**WHAT YOU HAVE TO DO**
When a line below contains the word "Formula", copy that line.

━━━ TASK MATERIAL

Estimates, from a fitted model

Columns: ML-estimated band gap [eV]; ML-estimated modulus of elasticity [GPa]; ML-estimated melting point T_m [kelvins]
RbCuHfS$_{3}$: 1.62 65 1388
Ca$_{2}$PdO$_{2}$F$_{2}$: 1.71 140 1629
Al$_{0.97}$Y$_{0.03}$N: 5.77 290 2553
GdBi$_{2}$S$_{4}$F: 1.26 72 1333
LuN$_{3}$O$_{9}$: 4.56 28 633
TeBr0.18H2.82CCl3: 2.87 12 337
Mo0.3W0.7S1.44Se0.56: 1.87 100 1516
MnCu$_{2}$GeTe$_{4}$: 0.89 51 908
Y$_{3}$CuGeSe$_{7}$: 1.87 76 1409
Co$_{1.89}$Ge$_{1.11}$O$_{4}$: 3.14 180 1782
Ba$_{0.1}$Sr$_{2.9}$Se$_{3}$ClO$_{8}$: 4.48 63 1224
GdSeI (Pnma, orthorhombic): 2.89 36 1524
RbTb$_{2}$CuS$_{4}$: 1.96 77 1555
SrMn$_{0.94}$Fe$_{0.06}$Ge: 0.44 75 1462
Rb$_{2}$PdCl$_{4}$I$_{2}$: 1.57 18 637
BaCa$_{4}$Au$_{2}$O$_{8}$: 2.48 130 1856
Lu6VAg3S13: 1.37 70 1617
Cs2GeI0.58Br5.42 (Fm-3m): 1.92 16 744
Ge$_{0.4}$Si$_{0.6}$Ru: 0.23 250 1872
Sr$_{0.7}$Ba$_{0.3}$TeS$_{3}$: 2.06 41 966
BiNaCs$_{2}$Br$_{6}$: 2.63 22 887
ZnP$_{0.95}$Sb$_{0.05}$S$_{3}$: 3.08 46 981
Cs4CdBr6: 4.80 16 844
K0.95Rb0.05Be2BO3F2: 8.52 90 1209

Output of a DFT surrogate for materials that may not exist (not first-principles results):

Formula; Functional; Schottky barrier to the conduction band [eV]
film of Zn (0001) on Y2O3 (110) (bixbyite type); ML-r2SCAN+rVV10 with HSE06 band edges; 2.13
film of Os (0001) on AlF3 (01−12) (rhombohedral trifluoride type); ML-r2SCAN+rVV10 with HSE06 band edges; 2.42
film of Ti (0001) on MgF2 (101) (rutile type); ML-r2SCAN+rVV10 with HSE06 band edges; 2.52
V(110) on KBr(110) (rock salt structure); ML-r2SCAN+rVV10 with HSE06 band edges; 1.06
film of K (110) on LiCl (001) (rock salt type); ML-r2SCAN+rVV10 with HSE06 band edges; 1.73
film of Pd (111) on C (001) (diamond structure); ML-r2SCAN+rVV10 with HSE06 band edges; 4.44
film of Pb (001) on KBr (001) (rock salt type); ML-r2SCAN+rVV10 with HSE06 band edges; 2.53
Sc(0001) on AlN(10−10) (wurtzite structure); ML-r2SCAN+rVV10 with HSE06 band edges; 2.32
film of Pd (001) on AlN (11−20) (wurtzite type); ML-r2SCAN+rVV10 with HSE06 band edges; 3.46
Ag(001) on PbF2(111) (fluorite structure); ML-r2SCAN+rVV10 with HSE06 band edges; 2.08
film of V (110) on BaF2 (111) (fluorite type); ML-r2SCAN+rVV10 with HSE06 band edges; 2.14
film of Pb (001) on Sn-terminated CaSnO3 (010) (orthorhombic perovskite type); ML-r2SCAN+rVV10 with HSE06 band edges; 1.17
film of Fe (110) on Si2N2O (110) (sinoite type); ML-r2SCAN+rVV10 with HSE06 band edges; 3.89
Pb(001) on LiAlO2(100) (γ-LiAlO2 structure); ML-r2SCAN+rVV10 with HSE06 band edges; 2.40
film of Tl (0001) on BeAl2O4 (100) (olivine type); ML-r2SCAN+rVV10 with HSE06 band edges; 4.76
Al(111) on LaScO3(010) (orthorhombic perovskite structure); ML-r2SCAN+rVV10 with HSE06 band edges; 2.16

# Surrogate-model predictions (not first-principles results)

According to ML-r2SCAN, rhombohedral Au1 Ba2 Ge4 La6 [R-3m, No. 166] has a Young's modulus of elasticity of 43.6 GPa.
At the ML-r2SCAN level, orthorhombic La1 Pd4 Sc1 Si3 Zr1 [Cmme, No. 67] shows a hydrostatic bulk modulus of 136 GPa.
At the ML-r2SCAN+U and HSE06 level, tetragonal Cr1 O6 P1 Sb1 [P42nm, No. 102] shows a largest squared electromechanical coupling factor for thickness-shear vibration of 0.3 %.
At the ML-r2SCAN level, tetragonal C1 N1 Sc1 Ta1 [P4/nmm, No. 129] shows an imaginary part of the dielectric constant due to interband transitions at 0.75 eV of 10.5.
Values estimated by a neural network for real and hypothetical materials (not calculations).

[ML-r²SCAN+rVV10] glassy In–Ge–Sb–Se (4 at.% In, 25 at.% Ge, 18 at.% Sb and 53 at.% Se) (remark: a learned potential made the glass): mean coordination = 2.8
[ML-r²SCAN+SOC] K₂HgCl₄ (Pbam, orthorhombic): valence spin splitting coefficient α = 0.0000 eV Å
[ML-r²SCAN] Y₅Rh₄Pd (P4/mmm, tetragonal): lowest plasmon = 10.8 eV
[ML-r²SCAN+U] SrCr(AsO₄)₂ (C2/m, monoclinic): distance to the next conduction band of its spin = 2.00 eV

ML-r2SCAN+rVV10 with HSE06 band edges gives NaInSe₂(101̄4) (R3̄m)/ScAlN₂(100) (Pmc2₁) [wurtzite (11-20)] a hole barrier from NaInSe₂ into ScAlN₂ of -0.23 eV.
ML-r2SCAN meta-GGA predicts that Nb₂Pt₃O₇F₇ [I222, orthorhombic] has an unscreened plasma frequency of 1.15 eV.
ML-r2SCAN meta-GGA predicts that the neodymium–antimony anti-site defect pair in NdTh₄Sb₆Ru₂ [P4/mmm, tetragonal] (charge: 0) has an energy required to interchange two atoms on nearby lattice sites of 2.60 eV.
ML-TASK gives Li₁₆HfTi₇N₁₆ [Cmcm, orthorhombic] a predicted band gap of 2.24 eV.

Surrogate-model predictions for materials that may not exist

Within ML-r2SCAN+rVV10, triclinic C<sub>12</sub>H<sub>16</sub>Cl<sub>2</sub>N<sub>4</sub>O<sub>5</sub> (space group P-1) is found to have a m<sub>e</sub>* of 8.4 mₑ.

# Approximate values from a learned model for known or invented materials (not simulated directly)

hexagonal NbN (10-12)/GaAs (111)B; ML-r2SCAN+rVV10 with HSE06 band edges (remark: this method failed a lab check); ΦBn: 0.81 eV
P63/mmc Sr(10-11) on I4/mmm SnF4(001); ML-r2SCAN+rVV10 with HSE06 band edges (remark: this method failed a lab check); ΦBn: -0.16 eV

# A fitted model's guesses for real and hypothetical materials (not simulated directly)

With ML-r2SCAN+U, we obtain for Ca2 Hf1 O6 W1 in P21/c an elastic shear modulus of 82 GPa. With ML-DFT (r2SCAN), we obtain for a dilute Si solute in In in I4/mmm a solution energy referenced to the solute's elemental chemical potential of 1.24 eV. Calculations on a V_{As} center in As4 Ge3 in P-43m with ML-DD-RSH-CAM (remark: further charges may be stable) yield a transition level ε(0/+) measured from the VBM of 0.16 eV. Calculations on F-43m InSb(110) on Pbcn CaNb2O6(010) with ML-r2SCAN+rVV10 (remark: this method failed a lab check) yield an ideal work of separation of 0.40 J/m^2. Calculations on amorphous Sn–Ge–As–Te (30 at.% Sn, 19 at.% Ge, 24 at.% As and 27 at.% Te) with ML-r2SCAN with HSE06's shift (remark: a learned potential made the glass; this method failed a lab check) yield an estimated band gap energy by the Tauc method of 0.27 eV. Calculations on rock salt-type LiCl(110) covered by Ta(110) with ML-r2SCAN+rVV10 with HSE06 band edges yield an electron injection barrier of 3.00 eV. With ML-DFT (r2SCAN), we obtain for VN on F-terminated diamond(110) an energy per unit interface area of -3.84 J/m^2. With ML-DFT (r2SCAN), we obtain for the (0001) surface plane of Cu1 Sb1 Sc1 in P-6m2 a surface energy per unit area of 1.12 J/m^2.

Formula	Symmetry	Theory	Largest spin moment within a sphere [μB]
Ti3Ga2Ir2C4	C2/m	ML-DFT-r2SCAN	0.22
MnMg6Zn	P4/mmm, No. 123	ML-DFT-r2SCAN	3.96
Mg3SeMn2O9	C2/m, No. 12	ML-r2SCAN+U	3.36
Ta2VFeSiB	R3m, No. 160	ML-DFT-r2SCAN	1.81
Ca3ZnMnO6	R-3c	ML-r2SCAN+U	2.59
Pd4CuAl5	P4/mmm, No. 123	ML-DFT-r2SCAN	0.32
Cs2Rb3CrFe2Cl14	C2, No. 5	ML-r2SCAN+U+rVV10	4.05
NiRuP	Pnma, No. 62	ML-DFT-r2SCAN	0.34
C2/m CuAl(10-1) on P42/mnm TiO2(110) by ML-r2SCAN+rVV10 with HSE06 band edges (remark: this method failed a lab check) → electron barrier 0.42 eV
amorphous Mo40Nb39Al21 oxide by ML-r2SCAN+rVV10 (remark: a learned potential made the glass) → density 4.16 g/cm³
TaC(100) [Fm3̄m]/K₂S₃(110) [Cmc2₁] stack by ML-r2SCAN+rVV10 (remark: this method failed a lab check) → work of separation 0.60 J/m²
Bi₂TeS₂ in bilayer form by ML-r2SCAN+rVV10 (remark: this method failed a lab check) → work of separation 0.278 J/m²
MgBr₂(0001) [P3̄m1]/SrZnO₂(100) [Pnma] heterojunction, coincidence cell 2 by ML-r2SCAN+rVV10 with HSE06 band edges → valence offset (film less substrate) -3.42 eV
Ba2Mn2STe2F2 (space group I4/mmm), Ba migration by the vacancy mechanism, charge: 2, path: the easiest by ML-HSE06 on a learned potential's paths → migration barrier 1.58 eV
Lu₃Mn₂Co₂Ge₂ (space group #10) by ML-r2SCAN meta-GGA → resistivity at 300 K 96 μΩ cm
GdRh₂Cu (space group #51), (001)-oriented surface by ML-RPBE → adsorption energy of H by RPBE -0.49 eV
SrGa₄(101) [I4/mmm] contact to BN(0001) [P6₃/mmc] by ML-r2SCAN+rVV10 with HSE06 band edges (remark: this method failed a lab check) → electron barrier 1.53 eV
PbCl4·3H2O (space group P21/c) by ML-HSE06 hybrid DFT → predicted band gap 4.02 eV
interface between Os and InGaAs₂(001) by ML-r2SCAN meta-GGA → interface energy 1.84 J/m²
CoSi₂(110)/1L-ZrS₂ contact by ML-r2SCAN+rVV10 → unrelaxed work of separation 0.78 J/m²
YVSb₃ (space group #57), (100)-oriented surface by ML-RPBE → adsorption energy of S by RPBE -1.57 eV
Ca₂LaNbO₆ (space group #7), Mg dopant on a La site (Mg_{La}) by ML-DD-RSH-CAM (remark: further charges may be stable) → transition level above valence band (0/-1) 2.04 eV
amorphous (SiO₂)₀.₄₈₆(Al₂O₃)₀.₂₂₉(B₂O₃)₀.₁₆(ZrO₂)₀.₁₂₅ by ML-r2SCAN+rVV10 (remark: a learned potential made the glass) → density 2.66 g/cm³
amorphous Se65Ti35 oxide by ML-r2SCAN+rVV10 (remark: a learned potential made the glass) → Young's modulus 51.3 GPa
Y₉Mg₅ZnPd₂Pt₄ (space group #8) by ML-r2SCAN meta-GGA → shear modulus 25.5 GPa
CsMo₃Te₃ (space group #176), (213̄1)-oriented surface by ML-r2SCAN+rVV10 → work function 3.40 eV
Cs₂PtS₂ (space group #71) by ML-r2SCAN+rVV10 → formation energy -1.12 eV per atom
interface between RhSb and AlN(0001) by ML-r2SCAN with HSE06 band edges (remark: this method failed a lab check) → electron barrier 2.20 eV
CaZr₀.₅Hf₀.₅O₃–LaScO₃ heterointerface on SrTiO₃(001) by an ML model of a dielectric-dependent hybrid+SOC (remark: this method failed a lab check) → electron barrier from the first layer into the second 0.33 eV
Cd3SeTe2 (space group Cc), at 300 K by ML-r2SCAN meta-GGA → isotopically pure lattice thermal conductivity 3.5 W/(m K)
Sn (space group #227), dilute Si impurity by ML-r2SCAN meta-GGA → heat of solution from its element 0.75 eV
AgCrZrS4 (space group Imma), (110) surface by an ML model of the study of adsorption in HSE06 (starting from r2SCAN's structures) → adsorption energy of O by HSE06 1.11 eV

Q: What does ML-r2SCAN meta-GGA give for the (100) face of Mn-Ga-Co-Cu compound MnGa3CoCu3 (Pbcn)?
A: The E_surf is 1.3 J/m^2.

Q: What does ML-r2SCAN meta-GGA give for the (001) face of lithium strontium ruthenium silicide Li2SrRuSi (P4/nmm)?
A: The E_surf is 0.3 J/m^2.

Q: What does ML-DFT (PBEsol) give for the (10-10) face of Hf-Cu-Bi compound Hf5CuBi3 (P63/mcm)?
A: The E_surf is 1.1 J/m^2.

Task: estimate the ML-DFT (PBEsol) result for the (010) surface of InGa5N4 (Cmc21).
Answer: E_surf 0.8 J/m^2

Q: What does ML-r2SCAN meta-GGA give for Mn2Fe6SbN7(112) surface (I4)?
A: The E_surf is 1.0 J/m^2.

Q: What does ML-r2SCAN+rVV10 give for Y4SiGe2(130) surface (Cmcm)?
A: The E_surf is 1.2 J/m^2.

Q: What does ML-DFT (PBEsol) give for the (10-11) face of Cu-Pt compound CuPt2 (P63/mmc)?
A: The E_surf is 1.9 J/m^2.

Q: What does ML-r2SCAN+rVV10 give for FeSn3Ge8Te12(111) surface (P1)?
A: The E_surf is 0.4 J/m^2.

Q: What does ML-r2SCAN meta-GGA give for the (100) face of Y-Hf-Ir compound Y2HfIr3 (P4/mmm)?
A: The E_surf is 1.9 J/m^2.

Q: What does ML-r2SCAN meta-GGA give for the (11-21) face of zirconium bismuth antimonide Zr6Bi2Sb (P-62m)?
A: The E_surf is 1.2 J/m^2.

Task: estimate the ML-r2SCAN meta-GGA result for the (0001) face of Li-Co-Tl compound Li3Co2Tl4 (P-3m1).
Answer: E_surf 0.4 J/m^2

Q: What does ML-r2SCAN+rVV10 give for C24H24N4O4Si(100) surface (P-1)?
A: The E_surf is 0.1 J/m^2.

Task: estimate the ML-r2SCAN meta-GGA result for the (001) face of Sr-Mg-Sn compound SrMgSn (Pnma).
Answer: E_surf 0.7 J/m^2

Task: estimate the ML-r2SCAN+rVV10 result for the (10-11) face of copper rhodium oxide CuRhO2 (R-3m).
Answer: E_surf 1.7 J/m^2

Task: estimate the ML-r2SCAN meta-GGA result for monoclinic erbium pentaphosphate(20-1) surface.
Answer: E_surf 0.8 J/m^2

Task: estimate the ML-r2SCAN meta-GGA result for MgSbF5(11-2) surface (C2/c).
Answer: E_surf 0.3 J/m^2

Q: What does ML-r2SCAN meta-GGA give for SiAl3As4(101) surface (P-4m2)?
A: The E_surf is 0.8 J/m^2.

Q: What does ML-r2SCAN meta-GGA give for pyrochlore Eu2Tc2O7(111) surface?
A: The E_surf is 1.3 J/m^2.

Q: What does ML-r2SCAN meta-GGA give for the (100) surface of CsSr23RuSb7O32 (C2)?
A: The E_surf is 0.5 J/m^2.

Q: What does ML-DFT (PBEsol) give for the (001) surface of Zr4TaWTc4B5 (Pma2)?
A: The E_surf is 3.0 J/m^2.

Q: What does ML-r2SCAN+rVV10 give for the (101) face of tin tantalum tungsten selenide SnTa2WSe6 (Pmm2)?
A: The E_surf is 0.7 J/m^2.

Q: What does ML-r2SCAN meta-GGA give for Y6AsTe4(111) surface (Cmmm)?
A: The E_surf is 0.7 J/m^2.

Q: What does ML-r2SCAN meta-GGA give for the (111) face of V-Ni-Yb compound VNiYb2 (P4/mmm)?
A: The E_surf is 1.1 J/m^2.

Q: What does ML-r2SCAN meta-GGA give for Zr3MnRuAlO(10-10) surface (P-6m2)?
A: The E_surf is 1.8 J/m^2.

━━━━━━

**OUTPUT BELOW**
Formula; Functional; Schottky barrier to the conduction band [eV]
Formula	Symmetry	Theory	Largest spin moment within a sphere [μB]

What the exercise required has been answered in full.